Please copy out the entries until you have copied the line that contains "O 1.493 10.392 6.441", beginning with the first line.

----------------------------------------

Relaxed structures from a DFT study of an interstitial N2 molecule in amorphous In-Ga-Zn oxide (In:Ga:Zn = 2:1:1)

They can include metastable forms and reference structures, such as a clean host or a free molecule. Learned potentials proposed many of the starting structures, and made any amorphous part.

A periodic cell (Ga18In36N2O99Zn18), relaxed in r2SCAN:
173
Lattice="13.0015 0 0 0 13.0015 0 0 0 13.0015" pbc="T T T"
O 3.165 1.678 0.035
O 0.496 0.448 0.071
O 12.085 6.345 0.1
Zn 7.225 2.863 0.155
In 2.778 3.679 0.21
O 0.739 4.155 0.29
In 9.66 12.638 0.324
Ga 2.187 12.668 0.407
O 7.84 6.276 0.471
O 6.595 0.997 0.553
In 1.128 6.405 0.577
O 11.318 11.37 0.571
O 9.587 8.733 0.692
O 5.656 3.996 0.836
Ga 7.825 8.117 0.776
In 3.863 8.598 0.76
O 4.395 10.62 0.751
O 3.148 5.609 0.948
Ga 9.242 5.186 0.97
Zn 4.723 1.358 1.111
O 5.458 7.361 1.072
O 1.881 8.294 1.137
O 11.341 3.614 1.359
O 1.156 11.261 1.368
Ga 9.992 2.416 1.458
O 8.466 3.583 1.656
O 12.141 8.673 1.724
O 3.282 0.009 1.883
Ga 0.808 9.522 1.92
O 8.912 11.486 1.949
In 12.553 12.643 1.876
O 10.612 0.736 2.003
In 10.459 9.959 2.157
O 2.448 3.292 2.318
In 0.196 3.564 2.366
O 9.994 6 2.426
O 7.319 8.812 2.445
Zn 6.882 0.715 2.543
O 0.99 5.692 2.683
Zn 7.288 10.706 2.688
In 4.183 11.295 2.736
O 0.415 1.401 2.781
O 5.454 2.067 2.82
Ga 2.887 5.067 2.798
In 6.192 4.05 2.887
Zn 11.336 7.298 2.91
Zn 2.448 1.455 2.962
O 4.159 9.063 3.116
In 5.692 7.558 3.176
O 6.058 12.056 3.18
O 4.628 5.595 3.439
O 11.574 11.35 3.437
O 7.308 5.664 3.705
In 9.692 12.55 3.676
O 8.301 1.155 3.758
O 10.067 8.662 3.846
O 0.981 9.465 3.757
Ga 9.133 5.402 3.919
O 9.863 3.783 4.39
O 8.22 11.117 4.548
O 3.231 1.143 4.637
Zn 5.059 1.656 4.715
O 12.902 3.452 4.663
O 2.441 4.697 4.682
In 0.93 6.316 4.714
O 11.875 6.504 4.699
Zn 8.329 9.144 4.689
O 3.497 11.34 4.697
O 0.732 12.322 4.699
In 12.735 1.221 4.789
Ga 12.967 10.626 4.791
O 10.719 1 4.91
In 2.839 9.374 4.891
Ga 9.277 2.152 4.989
O 5.934 3.5 5.051
O 6.582 8.048 5.099
Zn 11.432 4.548 5.343
O 2.533 7.387 5.308
In 4.374 4.851 5.485
Zn 6.744 11.938 5.459
Ga 2.441 12.703 5.477
O 9.314 6.243 5.598
Zn 7.302 6.336 5.665
In 10.675 7.982 5.857
O 5.881 0.494 6.024
O 12.062 9.547 6.037
N 11.108 11.899 6.129
O 1.181 1.379 6.254
In 1.473 3.505 6.272
N 10.056 11.666 6.333
O 1.493 10.392 6.441
O 8.87 8.848 6.598
O 8.625 2.257 6.678
O 3.575 3.332 6.731
Zn 6.969 3.294 6.673
O 0.99 5.702 6.793
O 3.905 9.065 6.78
In 5.932 8.839 6.934
O 4.796 6.188 7.013
O 7.373 5.192 7.236
O 6.756 10.739 7.237
O 11.255 4.559 7.284
In 2.866 6.989 7.347
O 3.014 12.632 7.369
In 4.934 0.714 7.833
In 9.373 5.496 7.822
In 12.924 10.281 7.889
O 10.74 7.133 7.961
In 8.911 10.323 8.005
In 3.002 10.564 7.971
O 0.521 2.909 8.248
O 12.626 12.44 8.233
In 1.265 0.826 8.273
O 6.399 2.328 8.259
In 12.634 6.024 8.309
In 8.258 1.057 8.397
Ga 3.762 3.607 8.515
O 9.325 12.263 8.62
O 2.544 4.98 8.792
In 6.111 5.994 8.838
O 6.112 8.034 8.821
O 10.97 10.078 8.783
O 3.436 1.791 8.914
In 11.503 3.214 8.942
O 10.461 1.455 9.1
O 12.959 7.968 9.084
O 6.431 12.824 9.052
Ga 6.272 11.007 9.216
Ga 11.051 12.67 9.17
O 2.982 7.682 9.28
O 1.45 10.35 9.349
O 4.556 10.403 9.321
Ga 11.148 8.352 9.392
O 9.591 4.096 9.453
O 5.182 4.262 9.474
O 7.78 9.974 9.732
O 8.071 6.277 9.752
Zn 1.24 3.734 9.903
O 12.553 4.801 10.049
Ga 6.375 2.916 10.113
Zn 4.65 8.494 10.098
O 1.229 1.276 10.359
O 7.961 1.766 10.388
Zn 8.083 8.089 10.463
In 3.164 5.857 10.598
In 1.466 8.656 10.595
Ga 8.706 4.919 10.841
O 10.109 7.975 10.812
In 3.281 1.388 10.993
Zn 9.802 1.982 11.013
O 5.083 6.543 11.012
O 11.63 12.635 10.973
O 5.338 1.737 11.091
O 2.781 3.745 11.113
O 11.728 2.513 11.3
O 5.903 11.378 11.33
In 6.798 0.281 11.485
Ga 12.809 1.019 11.482
O 7.146 4.096 11.478
O 1.643 6.803 11.58
O 3.545 9.181 11.643
O 12.729 9.306 11.688
Zn 7.66 10.426 11.757
O 8.501 12.08 11.784
O 3.022 12.31 11.783
Ga 4.22 10.914 11.894
Zn 12.2 11.056 11.869
O 7.203 8.667 12.134
In 11.948 4.422 12.251
O 9.858 4.828 12.259
In 11.244 8.119 12.598
In 5.884 5.757 12.767
O 9.303 1.699 12.872

A periodic cell (Ga18In36N2O99Zn18), relaxed in HSE06:
173
Lattice="13.0015 0 0 0 13.0015 0 0 0 13.0015" pbc="T T T"
O 3.186 1.702 0.025
O 0.499 0.453 0.067
O 12.111 6.352 0.076
Zn 7.203 2.898 0.171
In 2.74 3.673 0.207
O 0.728 4.169 0.292
In 9.667 12.611 0.325
Ga 2.176 12.653 0.408
O 6.596 1.031 0.548
O 7.831 6.283 0.5
In 1.137 6.404 0.582
O 11.325 11.369 0.564
In 3.845 8.609 0.735
O 9.632 8.709 0.711
Ga 7.872 8.121 0.793
O 4.357 10.619 0.757
O 5.688 4.047 0.869
Ga 9.231 5.179 0.971
O 3.135 5.579 0.953
Zn 4.72 1.359 1.121
O 5.404 7.366 1.095
O 1.886 8.288 1.152
O 11.367 3.597 1.348
O 1.134 11.262 1.349
Ga 10.022 2.399 1.413
O 8.509 3.554 1.615
O 12.154 8.671 1.734
O 3.27 0.01 1.875
Ga 0.813 9.525 1.918
In 12.546 12.653 1.863
O 10.612 0.725 1.998
O 8.943 11.465 1.953
In 10.487 9.957 2.161
O 2.428 3.288 2.32
In 0.199 3.567 2.368
O 9.997 5.972 2.43
O 7.309 8.811 2.435
Zn 6.879 0.734 2.549
O 0.992 5.691 2.69
Zn 7.301 10.712 2.684
In 4.179 11.3 2.736
O 0.396 1.399 2.78
O 5.448 2.081 2.829
Ga 2.879 5.061 2.798
In 6.146 4.068 2.919
Zn 11.32 7.294 2.916
Zn 2.427 1.445 2.964
O 4.154 9.078 3.145
O 6.051 12.057 3.111
In 5.674 7.594 3.177
O 11.581 11.361 3.426
O 4.617 5.613 3.458
O 7.317 5.625 3.718
O 0.998 9.509 3.747
In 9.699 12.552 3.66
O 8.31 1.14 3.758
O 10.076 8.671 3.847
Ga 9.137 5.385 3.927
O 9.852 3.775 4.43
O 8.207 11.132 4.538
O 3.194 1.142 4.649
Zn 5.026 1.65 4.72
O 12.905 3.463 4.651
O 2.442 4.707 4.683
In 0.925 6.285 4.724
O 11.883 6.511 4.71
Zn 8.346 9.166 4.715
O 3.484 11.341 4.681
O 0.72 12.343 4.722
In 12.734 1.235 4.784
Ga 12.968 10.646 4.777
O 10.727 0.995 4.895
In 2.827 9.382 4.896
Ga 9.279 2.131 4.991
O 5.902 3.5 5.071
O 6.584 8.05 5.105
Zn 11.432 4.544 5.352
O 2.442 7.426 5.373
In 4.358 4.848 5.496
Zn 6.754 11.932 5.5
Ga 2.435 12.685 5.482
O 9.324 6.252 5.591
Zn 7.318 6.337 5.654
In 10.695 7.99 5.852
O 5.836 0.471 6.022
O 12.075 9.563 6.025
N 11.097 11.914 6.128
O 1.139 1.414 6.27
In 1.462 3.507 6.281
N 10.052 11.677 6.322
O 1.5 10.433 6.436
O 8.92 8.871 6.599
O 8.596 2.203 6.667
Zn 6.973 3.292 6.679
O 3.546 3.354 6.745
O 0.977 5.653 6.799
O 3.896 9.082 6.77
In 5.903 8.832 6.927
O 4.781 6.185 7.004
O 7.39 5.198 7.237
O 6.771 10.704 7.227
O 11.247 4.546 7.295
In 2.862 6.975 7.361
O 2.999 12.646 7.375
In 4.929 0.722 7.838
In 9.382 5.497 7.82
In 12.925 10.315 7.863
O 10.747 7.121 7.953
In 8.929 10.311 8.027
In 2.996 10.574 7.963
O 12.629 12.449 8.23
In 1.258 0.839 8.269
O 6.398 2.319 8.259
O 0.515 2.909 8.282
In 12.625 6.004 8.301
In 8.248 1.037 8.399
Ga 3.764 3.616 8.524
O 9.34 12.256 8.614
O 2.562 4.997 8.808
In 6.126 5.99 8.832
O 6.087 8.014 8.794
O 10.99 10.056 8.765
O 3.45 1.803 8.92
In 11.504 3.219 8.96
O 6.434 12.81 9.007
O 10.463 1.461 9.095
O 12.962 7.916 9.095
Ga 6.274 11.002 9.182
Ga 11.059 12.684 9.163
O 2.977 7.674 9.279
O 1.442 10.311 9.317
O 4.564 10.403 9.283
O 9.597 4.108 9.448
Ga 11.17 8.338 9.379
O 5.204 4.264 9.456
O 7.767 9.96 9.722
O 8.067 6.274 9.765
Zn 1.239 3.77 9.902
O 12.545 4.814 10.049
Ga 6.375 2.902 10.109
Zn 4.638 8.501 10.075
O 1.251 1.227 10.354
O 7.957 1.742 10.377
Zn 8.123 8.078 10.497
In 3.176 5.862 10.611
In 1.452 8.636 10.574
Ga 8.704 4.906 10.839
O 10.138 7.992 10.809
In 3.283 1.391 10.994
Zn 9.813 1.948 10.995
O 5.083 6.526 11.035
O 11.647 12.637 10.958
O 5.339 1.713 11.068
O 2.773 3.757 11.116
O 11.756 2.523 11.284
O 5.884 11.402 11.32
In 6.802 0.288 11.507
Ga 12.823 1.02 11.471
O 7.156 4.072 11.47
O 1.686 6.824 11.603
O 3.558 9.197 11.632
O 12.738 9.305 11.681
Zn 7.613 10.428 11.735
O 8.472 12.072 11.817
O 3.023 12.32 11.794
Ga 4.214 10.925 11.901
Zn 12.215 11.06 11.869
O 7.238 8.659 12.158
In 11.942 4.424 12.256
O 9.86 4.855 12.258
In 11.268 8.118 12.589
O 9.37 1.646 12.843
In 5.878 5.793 12.798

----------------------------------------

[Solution to the exercise]
Relaxed structures from a DFT study of an interstitial N2 molecule in amorphous In-Ga-Zn oxide (In:Ga:Zn = 2:1:1)

They can include metastable forms and reference structures, such as a clean host or a free molecule. Learned potentials proposed many of the starting structures, and made any amorphous part.

A periodic cell (Ga18In36N2O99Zn18), relaxed in r2SCAN:
173
Lattice="13.0015 0 0 0 13.0015 0 0 0 13.0015" pbc="T T T"
O 3.165 1.678 0.035
O 0.496 0.448 0.071
O 12.085 6.345 0.1
Zn 7.225 2.863 0.155
In 2.778 3.679 0.21
O 0.739 4.155 0.29
In 9.66 12.638 0.324
Ga 2.187 12.668 0.407
O 7.84 6.276 0.471
O 6.595 0.997 0.553
In 1.128 6.405 0.577
O 11.318 11.37 0.571
O 9.587 8.733 0.692
O 5.656 3.996 0.836
Ga 7.825 8.117 0.776
In 3.863 8.598 0.76
O 4.395 10.62 0.751
O 3.148 5.609 0.948
Ga 9.242 5.186 0.97
Zn 4.723 1.358 1.111
O 5.458 7.361 1.072
O 1.881 8.294 1.137
O 11.341 3.614 1.359
O 1.156 11.261 1.368
Ga 9.992 2.416 1.458
O 8.466 3.583 1.656
O 12.141 8.673 1.724
O 3.282 0.009 1.883
Ga 0.808 9.522 1.92
O 8.912 11.486 1.949
In 12.553 12.643 1.876
O 10.612 0.736 2.003
In 10.459 9.959 2.157
O 2.448 3.292 2.318
In 0.196 3.564 2.366
O 9.994 6 2.426
O 7.319 8.812 2.445
Zn 6.882 0.715 2.543
O 0.99 5.692 2.683
Zn 7.288 10.706 2.688
In 4.183 11.295 2.736
O 0.415 1.401 2.781
O 5.454 2.067 2.82
Ga 2.887 5.067 2.798
In 6.192 4.05 2.887
Zn 11.336 7.298 2.91
Zn 2.448 1.455 2.962
O 4.159 9.063 3.116
In 5.692 7.558 3.176
O 6.058 12.056 3.18
O 4.628 5.595 3.439
O 11.574 11.35 3.437
O 7.308 5.664 3.705
In 9.692 12.55 3.676
O 8.301 1.155 3.758
O 10.067 8.662 3.846
O 0.981 9.465 3.757
Ga 9.133 5.402 3.919
O 9.863 3.783 4.39
O 8.22 11.117 4.548
O 3.231 1.143 4.637
Zn 5.059 1.656 4.715
O 12.902 3.452 4.663
O 2.441 4.697 4.682
In 0.93 6.316 4.714
O 11.875 6.504 4.699
Zn 8.329 9.144 4.689
O 3.497 11.34 4.697
O 0.732 12.322 4.699
In 12.735 1.221 4.789
Ga 12.967 10.626 4.791
O 10.719 1 4.91
In 2.839 9.374 4.891
Ga 9.277 2.152 4.989
O 5.934 3.5 5.051
O 6.582 8.048 5.099
Zn 11.432 4.548 5.343
O 2.533 7.387 5.308
In 4.374 4.851 5.485
Zn 6.744 11.938 5.459
Ga 2.441 12.703 5.477
O 9.314 6.243 5.598
Zn 7.302 6.336 5.665
In 10.675 7.982 5.857
O 5.881 0.494 6.024
O 12.062 9.547 6.037
N 11.108 11.899 6.129
O 1.181 1.379 6.254
In 1.473 3.505 6.272
N 10.056 11.666 6.333
O 1.493 10.392 6.441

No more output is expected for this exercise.